## WHAT YOU NEED TO DO
Looking at the entries below, how many lines include the word "plasma"? Answer with the number alone.

## RECORDS
Compound; Method; Remark; Threshold voltage shift ΔVth [V]
amorphous SiO2/HfO2 gate stack with 3.6×10¹⁴ cations/cm² in its GeO_x dipole layer; ML-DFT-r2SCAN; "a learned potential made the glass; this method failed a lab check; the HfO2 is largely crystalline"; -0.060
SiO2/HfO2 (amorphous, oxide dipole layer with Ca/Pm = 75/25); ML-DFT-r2SCAN; "a learned potential made the glass; this method failed a lab check; the HfO2 is largely crystalline"; -0.805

Task: estimate the ML-DFT-r2SCAN result for PaNiAg₄ in F-43m.
Answer: plasma frequency 3.1 eV

Task: estimate the ML-DFT-r2SCAN result for Tm5Zn30In3Co9 in R3m.
Answer: plasma frequency 2.4 eV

Estimates, from a fitted model

ML-estimated elastic constant C12 [GPa]
PdIrCl6 | 10.9
Mn9Al30Ag | 50.0
Cs2LuAgF6 (#225) | 33.5
Ir0.8645Co0.0455Se2 | 72
Al0.68Mg0.12Co6.32W0.88 | 166
NdHf (#166) | 38.7
FePtF6 | 4.42
BaTi2Ga4O11 | 115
Zr9Ga22Pd6Ru5 (P-3) by ML-r²SCAN -> visible light transmission (VLT) through a 10 nm film 19.7 %
AgCuGa2O4 (P-6m2), substitutional nitrogen on the oxygen site (N_O) by ML-HSE06 (remark: further charges may be stable) -> (1+/0) CTL below the CBM 1.89 eV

Neural-network predictions for materials that may not exist (not first-principles results).

Ca2CrFeAs4Ir2 in Amm2 / ML-r2SCAN meta-GGA / max. atomic-sphere spin moment m_s: 2.86 Bohr magnetons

# Output of a DFT surrogate for possibly hypothetical materials

[ML-QSGW] Y2Fe2TeWO12 in P42/mnm: estimated band gap = 5.14 eV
Machine-learning estimates for materials that may not exist (not first-principles results):

[ML-LDA] orthorhombic Rh4Si (1 3 1) surface in Cmmm: E_surf = 2.35 J/m²
[ML-r2SCAN] hexagonal Ag2InGa2 in P63/mmc (remark: without LO-TO splitting): ω_max(Γ) = 193 cm⁻¹
[ML-r²SCANh] tetragonal CaMg3GeN4 in I41/a (remark: without LO-TO splitting): ω_max(Γ) = 788 cm⁻¹
[ML-r2SCAN] In2O3-doped MgO glass (15.6 mol% In2O3) (remark: a learned potential made the glass): dielectric constant κ (static) = 11.9
[ML-r²SCAN+rVV10] BL BI3 (remark: this method failed a lab check): W_sep = 0.177 J/m²
[ML-HSE06] monoclinic PuTl2OsBr3Cl6 in C2/c: estimated Eg = 1.55 eV
[ML-r2SCAN] Hf5Si3 deposited on Si (110), with segregated Zn: interfacial energy γ = 0.94 J/m²
[ML-r2SCAN] Si0.43Sr0.33Sc0.24O1.09N0.31 glass (remark: a learned potential made the glass): estimated band gap (tail states included) = 3.25 eV
[ML-r2SCAN] monoclinic Al8Zn2Ir4RhAu in C2: estimated Eg = 0.00 eV
[ML-HSE06+SOC] InxGa1−xAs (x = 0.25)/In0.875Ga0.125As0.1875P0.8125 heterostructure, pseudomorphic on InP(001) (remark: this method failed a lab check): conduction band offset ΔEc (positive if lower in In0.25Ga0.75As) = 0.18 eV
[ML-HSE06] orthorhombic strontium tellurate (SrTeO4) in Pbcn: ε_inf = 3.01
[ML-r²SCAN with HSE06 band edges] tetragonal Ga2AsP in P-4m2, phosphorus-on-arsenic antisite defect, in the growth limit that most favours this defect (remark: further charges may be stable): defect formation energy with EF halfway between the VBM and CBM = -0.01 eV
[ML-RPBE] tetragonal YSc2Ni9GeH9 (1 1 0) surface in I4mm: RPBE adsorption energy of O = -0.94 eV
[ML-HSE06] orthorhombic Dy2TeSe2 in Pnma, selenium interstitial (remark: further charges may be stable; 4f levels left out): (1+/0) CTL above the VBM = 0.15 eV
[ML-r2SCAN] Zr2Co3Ir in R-3m: estimated Eg = 0.00 eV
[ML-r²SCAN+rVV10] tetragonal K3Ta3ZnHg3S10 (1 0 0) surface in I-42m: E_vac − E_VBM = 5.23 eV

## RESPONSE TO THE EXERCISE
2